PROMPT.
Restate the whole of the data verbatim, omitting nothing.

==== DATA SUPPLIED ====

Relaxed structures from a DFT study of the Σ3 (22-1)/(001)[1-10] asymmetric tilt grain boundary in bcc Ta

They can include metastable forms and reference structures, such as a clean host or a free molecule. Learned potentials proposed many of the starting structures, and made any amorphous part.

One form of the boundary (Ta48), relaxed in r2SCAN:
48
Lattice="4.6737 0 0 -2.3369 7.0106 0.0098 0 0.0828 26.6214" pbc="T T T"
Ta 0 0 0
Ta 2.337 1.562 0.531
Ta 0 3.101 1.118
Ta 2.337 4.667 1.64
Ta 0 6.24 2.212
Ta 0 0.771 2.753
Ta 2.337 2.333 3.312
Ta 0 3.9 3.861
Ta 2.337 5.392 4.357
Ta 0 6.989 4.984
Ta 0 1.65 5.445
Ta 2.337 3.023 6.174
Ta 0 4.659 6.654
Ta 2.337 6.5 6.878
Ta 2.337 0.22 8.218
Ta 0 2.369 8.3
Ta 2.337 4.557 8.534
Ta 0 0.091 9.961
Ta 2.337 2.36 10.048
Ta 0 4.757 10.022
Ta 2.337 0.065 11.641
Ta 2.337 4.755 11.64
Ta 0 2.387 11.661
Ta 0 0.06 13.311
Ta 2.337 2.395 13.329
Ta 0 4.736 13.292
Ta 2.337 0.055 14.97
Ta 0 2.376 14.981
Ta 2.337 4.744 14.96
Ta 2.337 2.374 16.599
Ta 0 4.771 16.573
Ta 2.337 7.04 16.66
Ta 0 2.574 18.087
Ta 2.337 4.761 18.322
Ta 0 6.91 18.403
Ta 0 0.631 19.743
Ta 2.337 2.472 19.967
Ta 0 4.108 20.448
Ta 2.337 5.481 21.176
Ta 2.337 0.141 21.637
Ta 0 1.738 22.264
Ta 2.337 3.231 22.761
Ta 0 4.798 23.31
Ta 2.337 6.36 23.868
Ta 2.337 0.89 24.409
Ta 0 2.463 24.981
Ta 2.337 4.03 25.503
Ta 0 5.568 26.09

One form of the boundary (Ta48), relaxed in r2SCAN:
48
Lattice="4.6737 0 0 -2.3369 7.0106 0.0021 -2.3369 7.1061 26.6252" pbc="T T T"
Ta 2.337 0 0
Ta 0 1.579 0.545
Ta 2.337 3.105 1.104
Ta 0 4.668 1.653
Ta 2.337 6.238 2.205
Ta 2.337 0.722 2.704
Ta 0 2.317 3.318
Ta 2.337 3.99 3.792
Ta 0 5.363 4.524
Ta 2.337 6.994 5.009
Ta 2.337 1.827 5.224
Ta 0 2.546 6.573
Ta 2.337 4.696 6.645
Ta 0 6.897 6.884
Ta 2.337 2.417 8.315
Ta 0 4.695 8.385
Ta -2.337 7.091 8.365
Ta 2.337 4.724 9.993
Ta 0 7.086 9.993
Ta -2.337 9.408 9.993
Ta 0 9.414 11.648
Ta 0 4.73 11.662
Ta -2.337 7.054 11.654
Ta 2.337 4.721 13.321
Ta 0 7.062 13.312
Ta -2.337 9.404 13.3
Ta 0 4.71 14.973
Ta -2.337 7.071 14.967
Ta 0 9.395 14.959
Ta 2.337 4.717 16.628
Ta 0 7.039 16.628
Ta -2.337 9.4 16.627
Ta 0 9.429 18.236
Ta 2.337 7.034 18.256
Ta -2.337 11.708 18.306
Ta 0 7.228 19.737
Ta -2.337 9.429 19.976
Ta 0 11.578 20.048
Ta -2.337 12.298 21.397
Ta -2.337 7.131 21.612
Ta 0 8.761 22.097
Ta -2.337 10.135 22.829
Ta 0 11.808 23.303
Ta 0 6.392 23.915
Ta -2.337 7.886 24.416
Ta 0 9.456 24.968
Ta -2.337 11.02 25.517
Ta 0 12.546 26.075

One form of the boundary (Ta96), relaxed in r2SCAN:
96
Lattice="4.6737 0 0 0 14.0212 0.0076 0 0.0084 26.6847" pbc="T T T"
Ta 3.505 0.787 0.229
Ta 1.168 7.788 0.277
Ta 1.168 2.351 0.766
Ta 3.505 9.327 0.902
Ta 3.505 3.907 1.303
Ta 1.168 10.873 1.448
Ta 1.168 5.48 1.898
Ta 3.505 12.429 1.957
Ta 3.505 7.037 2.503
Ta 1.168 13.999 2.474
Ta 3.505 1.532 2.897
Ta 1.168 8.546 3.121
Ta 1.168 3.131 3.511
Ta 3.505 10.095 3.697
Ta 3.505 4.762 3.999
Ta 1.168 11.628 4.202
Ta 3.505 13.188 4.642
Ta 1.168 6.168 4.817
Ta 1.168 0.808 5.145
Ta 3.505 7.789 5.273
Ta 3.505 2.591 5.432
Ta 1.168 9.202 5.976
Ta 3.505 10.78 6.501
Ta 1.168 3.627 6.584
Ta 3.505 5.556 6.715
Ta 1.168 12.618 6.843
Ta 3.505 0.629 7.037
Ta 1.168 6.087 8.165
Ta 3.505 8.319 8.151
Ta 1.168 1.16 8.444
Ta 3.505 3.459 8.376
Ta 1.168 10.452 8.485
Ta 3.505 12.662 8.656
Ta 3.505 5.951 9.849
Ta 1.168 3.59 9.946
Ta 1.168 8.214 10.015
Ta 3.505 1.199 10.064
Ta 3.505 10.42 10.136
Ta 1.168 12.836 10.166
Ta 3.505 3.597 11.582
Ta 1.168 5.903 11.58
Ta 1.168 1.211 11.695
Ta 3.505 8.157 11.691
Ta 1.168 10.48 11.769
Ta 3.505 12.823 11.779
Ta 3.505 1.216 13.299
Ta 1.168 3.595 13.256
Ta 3.505 5.878 13.294
Ta 1.168 8.166 13.391
Ta 3.505 10.449 13.429
Ta 1.168 12.828 13.386
Ta 1.168 1.221 14.906
Ta 3.505 3.564 14.916
Ta 1.168 5.887 14.994
Ta 3.505 12.833 14.99
Ta 3.505 8.141 15.105
Ta 1.168 10.447 15.103
Ta 3.505 1.208 16.519
Ta 1.168 3.624 16.549
Ta 1.168 12.845 16.62
Ta 3.505 5.83 16.669
Ta 3.505 10.454 16.739
Ta 1.168 8.093 16.836
Ta 1.168 1.382 18.029
Ta 3.505 3.592 18.2
Ta 3.505 12.884 18.24
Ta 1.168 10.585 18.309
Ta 1.168 5.725 18.534
Ta 3.505 7.957 18.52
Ta 1.168 13.415 19.647
Ta 3.505 1.426 19.842
Ta 1.168 8.488 19.97
Ta 3.505 10.417 20.101
Ta 1.168 3.264 20.183
Ta 3.505 4.842 20.708
Ta 1.168 11.453 21.253
Ta 1.168 6.255 21.412
Ta 3.505 13.236 21.54
Ta 3.505 7.876 21.868
Ta 1.168 0.856 22.043
Ta 3.505 2.416 22.482
Ta 1.168 9.283 22.685
Ta 1.168 3.949 22.988
Ta 3.505 10.913 23.174
Ta 3.505 5.498 23.564
Ta 1.168 12.512 23.787
Ta 3.505 0.045 24.211
Ta 1.168 7.008 24.182
Ta 1.168 1.615 24.728
Ta 3.505 8.564 24.786
Ta 3.505 3.171 25.236
Ta 1.168 10.137 25.381
Ta 1.168 4.717 25.783
Ta 3.505 11.693 25.919
Ta 3.505 6.256 26.408
Ta 1.168 13.257 26.455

====

SOLUTION TO THIS EXERCISE.
Relaxed structures from a DFT study of the Σ3 (22-1)/(001)[1-10] asymmetric tilt grain boundary in bcc Ta

They can include metastable forms and reference structures, such as a clean host or a free molecule. Learned potentials proposed many of the starting structures, and made any amorphous part.

One form of the boundary (Ta48), relaxed in r2SCAN:
48
Lattice="4.6737 0 0 -2.3369 7.0106 0.0098 0 0.0828 26.6214" pbc="T T T"
Ta 0 0 0
Ta 2.337 1.562 0.531
Ta 0 3.101 1.118
Ta 2.337 4.667 1.64
Ta 0 6.24 2.212
Ta 0 0.771 2.753
Ta 2.337 2.333 3.312
Ta 0 3.9 3.861
Ta 2.337 5.392 4.357
Ta 0 6.989 4.984
Ta 0 1.65 5.445
Ta 2.337 3.023 6.174
Ta 0 4.659 6.654
Ta 2.337 6.5 6.878
Ta 2.337 0.22 8.218
Ta 0 2.369 8.3
Ta 2.337 4.557 8.534
Ta 0 0.091 9.961
Ta 2.337 2.36 10.048
Ta 0 4.757 10.022
Ta 2.337 0.065 11.641
Ta 2.337 4.755 11.64
Ta 0 2.387 11.661
Ta 0 0.06 13.311
Ta 2.337 2.395 13.329
Ta 0 4.736 13.292
Ta 2.337 0.055 14.97
Ta 0 2.376 14.981
Ta 2.337 4.744 14.96
Ta 2.337 2.374 16.599
Ta 0 4.771 16.573
Ta 2.337 7.04 16.66
Ta 0 2.574 18.087
Ta 2.337 4.761 18.322
Ta 0 6.91 18.403
Ta 0 0.631 19.743
Ta 2.337 2.472 19.967
Ta 0 4.108 20.448
Ta 2.337 5.481 21.176
Ta 2.337 0.141 21.637
Ta 0 1.738 22.264
Ta 2.337 3.231 22.761
Ta 0 4.798 23.31
Ta 2.337 6.36 23.868
Ta 2.337 0.89 24.409
Ta 0 2.463 24.981
Ta 2.337 4.03 25.503
Ta 0 5.568 26.09

One form of the boundary (Ta48), relaxed in r2SCAN:
48
Lattice="4.6737 0 0 -2.3369 7.0106 0.0021 -2.3369 7.1061 26.6252" pbc="T T T"
Ta 2.337 0 0
Ta 0 1.579 0.545
Ta 2.337 3.105 1.104
Ta 0 4.668 1.653
Ta 2.337 6.238 2.205
Ta 2.337 0.722 2.704
Ta 0 2.317 3.318
Ta 2.337 3.99 3.792
Ta 0 5.363 4.524
Ta 2.337 6.994 5.009
Ta 2.337 1.827 5.224
Ta 0 2.546 6.573
Ta 2.337 4.696 6.645
Ta 0 6.897 6.884
Ta 2.337 2.417 8.315
Ta 0 4.695 8.385
Ta -2.337 7.091 8.365
Ta 2.337 4.724 9.993
Ta 0 7.086 9.993
Ta -2.337 9.408 9.993
Ta 0 9.414 11.648
Ta 0 4.73 11.662
Ta -2.337 7.054 11.654
Ta 2.337 4.721 13.321
Ta 0 7.062 13.312
Ta -2.337 9.404 13.3
Ta 0 4.71 14.973
Ta -2.337 7.071 14.967
Ta 0 9.395 14.959
Ta 2.337 4.717 16.628
Ta 0 7.039 16.628
Ta -2.337 9.4 16.627
Ta 0 9.429 18.236
Ta 2.337 7.034 18.256
Ta -2.337 11.708 18.306
Ta 0 7.228 19.737
Ta -2.337 9.429 19.976
Ta 0 11.578 20.048
Ta -2.337 12.298 21.397
Ta -2.337 7.131 21.612
Ta 0 8.761 22.097
Ta -2.337 10.135 22.829
Ta 0 11.808 23.303
Ta 0 6.392 23.915
Ta -2.337 7.886 24.416
Ta 0 9.456 24.968
Ta -2.337 11.02 25.517
Ta 0 12.546 26.075

One form of the boundary (Ta96), relaxed in r2SCAN:
96
Lattice="4.6737 0 0 0 14.0212 0.0076 0 0.0084 26.6847" pbc="T T T"
Ta 3.505 0.787 0.229
Ta 1.168 7.788 0.277
Ta 1.168 2.351 0.766
Ta 3.505 9.327 0.902
Ta 3.505 3.907 1.303
Ta 1.168 10.873 1.448
Ta 1.168 5.48 1.898
Ta 3.505 12.429 1.957
Ta 3.505 7.037 2.503
Ta 1.168 13.999 2.474
Ta 3.505 1.532 2.897
Ta 1.168 8.546 3.121
Ta 1.168 3.131 3.511
Ta 3.505 10.095 3.697
Ta 3.505 4.762 3.999
Ta 1.168 11.628 4.202
Ta 3.505 13.188 4.642
Ta 1.168 6.168 4.817
Ta 1.168 0.808 5.145
Ta 3.505 7.789 5.273
Ta 3.505 2.591 5.432
Ta 1.168 9.202 5.976
Ta 3.505 10.78 6.501
Ta 1.168 3.627 6.584
Ta 3.505 5.556 6.715
Ta 1.168 12.618 6.843
Ta 3.505 0.629 7.037
Ta 1.168 6.087 8.165
Ta 3.505 8.319 8.151
Ta 1.168 1.16 8.444
Ta 3.505 3.459 8.376
Ta 1.168 10.452 8.485
Ta 3.505 12.662 8.656
Ta 3.505 5.951 9.849
Ta 1.168 3.59 9.946
Ta 1.168 8.214 10.015
Ta 3.505 1.199 10.064
Ta 3.505 10.42 10.136
Ta 1.168 12.836 10.166
Ta 3.505 3.597 11.582
Ta 1.168 5.903 11.58
Ta 1.168 1.211 11.695
Ta 3.505 8.157 11.691
Ta 1.168 10.48 11.769
Ta 3.505 12.823 11.779
Ta 3.505 1.216 13.299
Ta 1.168 3.595 13.256
Ta 3.505 5.878 13.294
Ta 1.168 8.166 13.391
Ta 3.505 10.449 13.429
Ta 1.168 12.828 13.386
Ta 1.168 1.221 14.906
Ta 3.505 3.564 14.916
Ta 1.168 5.887 14.994
Ta 3.505 12.833 14.99
Ta 3.505 8.141 15.105
Ta 1.168 10.447 15.103
Ta 3.505 1.208 16.519
Ta 1.168 3.624 16.549
Ta 1.168 12.845 16.62
Ta 3.505 5.83 16.669
Ta 3.505 10.454 16.739
Ta 1.168 8.093 16.836
Ta 1.168 1.382 18.029
Ta 3.505 3.592 18.2
Ta 3.505 12.884 18.24
Ta 1.168 10.585 18.309
Ta 1.168 5.725 18.534
Ta 3.505 7.957 18.52
Ta 1.168 13.415 19.647
Ta 3.505 1.426 19.842
Ta 1.168 8.488 19.97
Ta 3.505 10.417 20.101
Ta 1.168 3.264 20.183
Ta 3.505 4.842 20.708
Ta 1.168 11.453 21.253
Ta 1.168 6.255 21.412
Ta 3.505 13.236 21.54
Ta 3.505 7.876 21.868
Ta 1.168 0.856 22.043
Ta 3.505 2.416 22.482
Ta 1.168 9.283 22.685
Ta 1.168 3.949 22.988
Ta 3.505 10.913 23.174
Ta 3.505 5.498 23.564
Ta 1.168 12.512 23.787
Ta 3.505 0.045 24.211
Ta 1.168 7.008 24.182
Ta 1.168 1.615 24.728
Ta 3.505 8.564 24.786
Ta 3.505 3.171 25.236
Ta 1.168 10.137 25.381
Ta 1.168 4.717 25.783
Ta 3.505 11.693 25.919
Ta 3.505 6.256 26.408
Ta 1.168 13.257 26.455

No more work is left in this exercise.